● HOW TO COMPLETE THIS TASK: Reproduce all the entries precisely.

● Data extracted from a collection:
=====
Simulation summary

According to DFT-PBEsol, KZrSe2F (P21/m) (remark: without LO-TO splitting) has a highest Γ-point phonon frequency of 489 cm^-1. At the vdW-DF-C09 level, a neutral P-on-Sn antisite in BaPd4SnP2 (P4/mmm) (32-atom cell) shows a DOS within ~0.4 eV of E_F of 0.573 states/eV per atom. At the DFT-r2SCAN level, the (100) LaRh2P2 surface (I4/mmm) (t_film = 6.2 Å) shows a vacuum work function of 4.07 eV. At the DFT-PBEsol level, the (110) Y2PtAg surface (P4/mmm) (t_film = 9.9 Å) shows a vacuum work function of 3.24 eV. At the DFT-HSE06 level, Ca3VN3 (Cmcm) shows a calculated energy band gap of 1.88 eV. At the DFT (LDA) level, the (100) surface of Ti2NbB4 (Immm) (7.6 Å film) shows a DOS within ~0.2 eV of E_F of 0.505 states/eV per atom. According to DFT-r2SCAN, BaLaCo2O5 (P4/mmm) has a DOS within ~0.4 eV of E_F of 0.532 states/eV per atom, a near-E_F spin polarization of -71.28 % and a largest atomic spin magnetic moment of 2.405 Bohr magnetons. According to MS-B86bl, the (100) SrPd2Sb2 surface (P4/nmm) (t_film = 6.9 Å) has a DOS within ~0.2 eV of E_F of 0.678 states/eV per atom. At the DFT-HSE06 level, CoAl6Ge2 (P-62m) (remark: doubtful: it includes the strain energy of another functional's geometry) shows a ΔH_f of -0.12 eV per atom. According to DFT-r2SCAN, a bismuth-on-tellurium substitution (3-fold site) in Cr4VTe8 (P-3m1) (1 in every 16 substituted) has a cell length a of 7.927 angstrom, a lattice constant c of 6.196 angstrom, a mean distance between the dopant and its 3 nearest neighbours of 2.874 angstrom and a ΔV_atom/V_atom of 0.039 %. According to DFT-r2SCAN, the (10-11) Au3Sb2 surface (P-3m1) (t_film = 9.5 Å) has a DOS within ~0.2 eV of E_F of 0.420 states/eV per atom. At the DFT-PBEsol level, Pt4Ag (I4/m) shows an incompressibility of 247 GPa.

Calculated properties

the reaction Co(CH2CHCH)(CO)3* → Co(CO)3* + CH2CHCH* on Co/Si-terminated CoSi(100) by harmonic transition-state theory on rev-vdW-DF2 (remark: this method missed its lab check on barriers; no saddle, as the path falls straight to the products) => log10 of the backward rate constant in s⁻¹ (300 °C, per site at unit coverages) 4.7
DFT results

At the r2SCAN+rVV10 level, PSeSi in P2_1 shows a bulk modulus of 27 GPa. At the DFT-LDA level, a (001) slab of titanium gallium aluminum germanide TiGaAlGe in P4/nmm shows a surface formation energy of 1.19 J m⁻². According to DFT (r2SCAN), the hydrogen interstitial in Zr-Ti-Zn compound ZrTiZn4 in F-43m has a binding energy Eb of one inserted H atom of -0.11 eV, a lattice volume expansion due to a single hydrogen interstitial of 3.0 Å^3, a Δμ_tot of the cell upon incorporation of a single H atom of -0.83 Bohr magnetons and a decrease in total magnetic moment on adding one H atom of 0.83 Bohr magnetons. According to DFT (r2SCAN), cubic spinel GeO4Zn2(111) has a surface formation energy of 1.34 J m⁻². At the r2SCAN+U level, the nickel cobalt oxide Ni10Co5O16 in R-3m shows an enthalpy of formation of -1.21 eV per atom. At the optB86b-vdW level, Tl2SrTe2 in P-3m1 shows a crystallographic density Dx of 6.62 g/cm³ and an energy relative to competing phases of 49 meV atom⁻¹. At the DFT (r2SCAN) level, CsSbSe2 in P2_1/c shows a bulk modulus of 12 GPa. According to DFT (r2SCAN), Li2VF6 in C2/m has an enthalpy of formation of -3.18 eV per atom. At the derived from HSE06, and from the study of a defect (r2SCAN, against HSE06's band edges) level, a beryllium-on-aluminum substitution in yttrium aluminum nitride YAl3N4 in Pmc2_1 shows an impurity acceptor level depth, measured from the closest band edge of 1.40 eV. At the DFT (r2SCAN) level, hollandite O2Ti shows a crystallographic density Dx of 3.45 g/cm³, an energy relative to competing phases of 65 meV atom⁻¹ and a cohesive energy Ec of 6.72 eV per atom. Experiment gives it a density of 3.46 g/cm³ (hollandite TiO2(H)). Experiment gives O2Ti (tetragonal) a cohesive energy of 1905 kJ/mol (atomization energy at 0 K). According to DFT (r2SCAN), the barium tantalum oxide Ba5Ta4O14 in Cmmm (remark: the magnetic order is undecided) has a site magnetic moment (max.) of 0.07 Bohr magnetons, a magnetic polarization J of 0.02 T, an absolute spin polarisation at the Fermi level of 6 % and a FM stabilisation energy against the most favourable competing order of 3 meV per magnetic atom. According to DFT (r2SCAN), the lithium yttrium telluride LiYTe2 in R-3m has an average volume per atom of 29.0 Å³/atom.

Calculated properties

rhombohedral Hg$_{2}$NiTeO$_{6}$ (space group R-3)
functional: r²SCAN
remark: not the ground state
length of lattice vector a: 5.490 angstrom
=====
● SOLUTION TO THIS PROBLEM:
Simulation summary

According to DFT-PBEsol, KZrSe2F (P21/m) (remark: without LO-TO splitting) has a highest Γ-point phonon frequency of 489 cm^-1. At the vdW-DF-C09 level, a neutral P-on-Sn antisite in BaPd4SnP2 (P4/mmm) (32-atom cell) shows a DOS within ~0.4 eV of E_F of 0.573 states/eV per atom. At the DFT-r2SCAN level, the (100) LaRh2P2 surface (I4/mmm) (t_film = 6.2 Å) shows a vacuum work function of 4.07 eV. At the DFT-PBEsol level, the (110) Y2PtAg surface (P4/mmm) (t_film = 9.9 Å) shows a vacuum work function of 3.24 eV. At the DFT-HSE06 level, Ca3VN3 (Cmcm) shows a calculated energy band gap of 1.88 eV. At the DFT (LDA) level, the (100) surface of Ti2NbB4 (Immm) (7.6 Å film) shows a DOS within ~0.2 eV of E_F of 0.505 states/eV per atom. According to DFT-r2SCAN, BaLaCo2O5 (P4/mmm) has a DOS within ~0.4 eV of E_F of 0.532 states/eV per atom, a near-E_F spin polarization of -71.28 % and a largest atomic spin magnetic moment of 2.405 Bohr magnetons. According to MS-B86bl, the (100) SrPd2Sb2 surface (P4/nmm) (t_film = 6.9 Å) has a DOS within ~0.2 eV of E_F of 0.678 states/eV per atom. At the DFT-HSE06 level, CoAl6Ge2 (P-62m) (remark: doubtful: it includes the strain energy of another functional's geometry) shows a ΔH_f of -0.12 eV per atom. According to DFT-r2SCAN, a bismuth-on-tellurium substitution (3-fold site) in Cr4VTe8 (P-3m1) (1 in every 16 substituted) has a cell length a of 7.927 angstrom, a lattice constant c of 6.196 angstrom, a mean distance between the dopant and its 3 nearest neighbours of 2.874 angstrom and a ΔV_atom/V_atom of 0.039 %. According to DFT-r2SCAN, the (10-11) Au3Sb2 surface (P-3m1) (t_film = 9.5 Å) has a DOS within ~0.2 eV of E_F of 0.420 states/eV per atom. At the DFT-PBEsol level, Pt4Ag (I4/m) shows an incompressibility of 247 GPa.

Calculated properties

the reaction Co(CH2CHCH)(CO)3* → Co(CO)3* + CH2CHCH* on Co/Si-terminated CoSi(100) by harmonic transition-state theory on rev-vdW-DF2 (remark: this method missed its lab check on barriers; no saddle, as the path falls straight to the products) => log10 of the backward rate constant in s⁻¹ (300 °C, per site at unit coverages) 4.7
DFT results

At the r2SCAN+rVV10 level, PSeSi in P2_1 shows a bulk modulus of 27 GPa. At the DFT-LDA level, a (001) slab of titanium gallium aluminum germanide TiGaAlGe in P4/nmm shows a surface formation energy of 1.19 J m⁻². According to DFT (r2SCAN), the hydrogen interstitial in Zr-Ti-Zn compound ZrTiZn4 in F-43m has a binding energy Eb of one inserted H atom of -0.11 eV, a lattice volume expansion due to a single hydrogen interstitial of 3.0 Å^3, a Δμ_tot of the cell upon incorporation of a single H atom of -0.83 Bohr magnetons and a decrease in total magnetic moment on adding one H atom of 0.83 Bohr magnetons. According to DFT (r2SCAN), cubic spinel GeO4Zn2(111) has a surface formation energy of 1.34 J m⁻². At the r2SCAN+U level, the nickel cobalt oxide Ni10Co5O16 in R-3m shows an enthalpy of formation of -1.21 eV per atom. At the optB86b-vdW level, Tl2SrTe2 in P-3m1 shows a crystallographic density Dx of 6.62 g/cm³ and an energy relative to competing phases of 49 meV atom⁻¹. At the DFT (r2SCAN) level, CsSbSe2 in P2_1/c shows a bulk modulus of 12 GPa. According to DFT (r2SCAN), Li2VF6 in C2/m has an enthalpy of formation of -3.18 eV per atom. At the derived from HSE06, and from the study of a defect (r2SCAN, against HSE06's band edges) level, a beryllium-on-aluminum substitution in yttrium aluminum nitride YAl3N4 in Pmc2_1 shows an impurity acceptor level depth, measured from the closest band edge of 1.40 eV. At the DFT (r2SCAN) level, hollandite O2Ti shows a crystallographic density Dx of 3.45 g/cm³, an energy relative to competing phases of 65 meV atom⁻¹ and a cohesive energy Ec of 6.72 eV per atom. Experiment gives it a density of 3.46 g/cm³ (hollandite TiO2(H)). Experiment gives O2Ti (tetragonal) a cohesive energy of 1905 kJ/mol (atomization energy at 0 K). According to DFT (r2SCAN), the barium tantalum oxide Ba5Ta4O14 in Cmmm (remark: the magnetic order is undecided) has a site magnetic moment (max.) of 0.07 Bohr magnetons, a magnetic polarization J of 0.02 T, an absolute spin polarisation at the Fermi level of 6 % and a FM stabilisation energy against the most favourable competing order of 3 meV per magnetic atom. According to DFT (r2SCAN), the lithium yttrium telluride LiYTe2 in R-3m has an average volume per atom of 29.0 Å³/atom.

Calculated properties

rhombohedral Hg$_{2}$NiTeO$_{6}$ (space group R-3)
functional: r²SCAN
remark: not the ground state
length of lattice vector a: 5.490 angstrom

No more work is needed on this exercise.